= THE TASK =
Every line of the material below should be retyped exactly.

= DATA SEGMENT =
★ ★ ★ ★ ★
Simulation summary

isolated neutral Si–P atom pair, zero of energy at infinitely separated atoms, lowest electronic state obtained | scalar-relativistic PBE0 (remark: not checked against measurements) | potential energy of interaction with the atoms 0.9 Å apart 83.42 eV | potential energy of interaction with the atoms 1 Å apart 56.50 eV | potential energy of interaction with the atoms 1.1 Å apart 37.87 eV | potential energy of interaction with the atoms 1.2 Å apart 24.31 eV | potential energy of interaction with the atoms 1.3 Å apart 14.44 eV | potential energy of interaction with the atoms 1.4 Å apart 7.495 eV
reaction Ni(PF3)4(g) + 2 Al(CH3)2Cl(g) + 3/2 H2(g) → NiAl(s) + Al(CH3)Cl2(g) + 4 PF3(g) + 3 CH4(g) | rev-vdW-DF2 (remark: this method missed its lab check, putting depositions too far uphill) | reaction energy from total electronic energies -1.23 eV | ΔrG at 200 °C, pi = 1 bar for every gas -3.45 eV | ΔrG at 300 °C, pi = 1 bar for every gas -3.90 eV | ΔrG at 400 °C, pi = 1 bar for every gas -4.34 eV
★ ★ ★ ★ ★
= EXERCISE RESPONSE =
Simulation summary

isolated neutral Si–P atom pair, zero of energy at infinitely separated atoms, lowest electronic state obtained | scalar-relativistic PBE0 (remark: not checked against measurements) | potential energy of interaction with the atoms 0.9 Å apart 83.42 eV | potential energy of interaction with the atoms 1 Å apart 56.50 eV | potential energy of interaction with the atoms 1.1 Å apart 37.87 eV | potential energy of interaction with the atoms 1.2 Å apart 24.31 eV | potential energy of interaction with the atoms 1.3 Å apart 14.44 eV | potential energy of interaction with the atoms 1.4 Å apart 7.495 eV
reaction Ni(PF3)4(g) + 2 Al(CH3)2Cl(g) + 3/2 H2(g) → NiAl(s) + Al(CH3)Cl2(g) + 4 PF3(g) + 3 CH4(g) | rev-vdW-DF2 (remark: this method missed its lab check, putting depositions too far uphill) | reaction energy from total electronic energies -1.23 eV | ΔrG at 200 °C, pi = 1 bar for every gas -3.45 eV | ΔrG at 300 °C, pi = 1 bar for every gas -3.90 eV | ΔrG at 400 °C, pi = 1 bar for every gas -4.34 eV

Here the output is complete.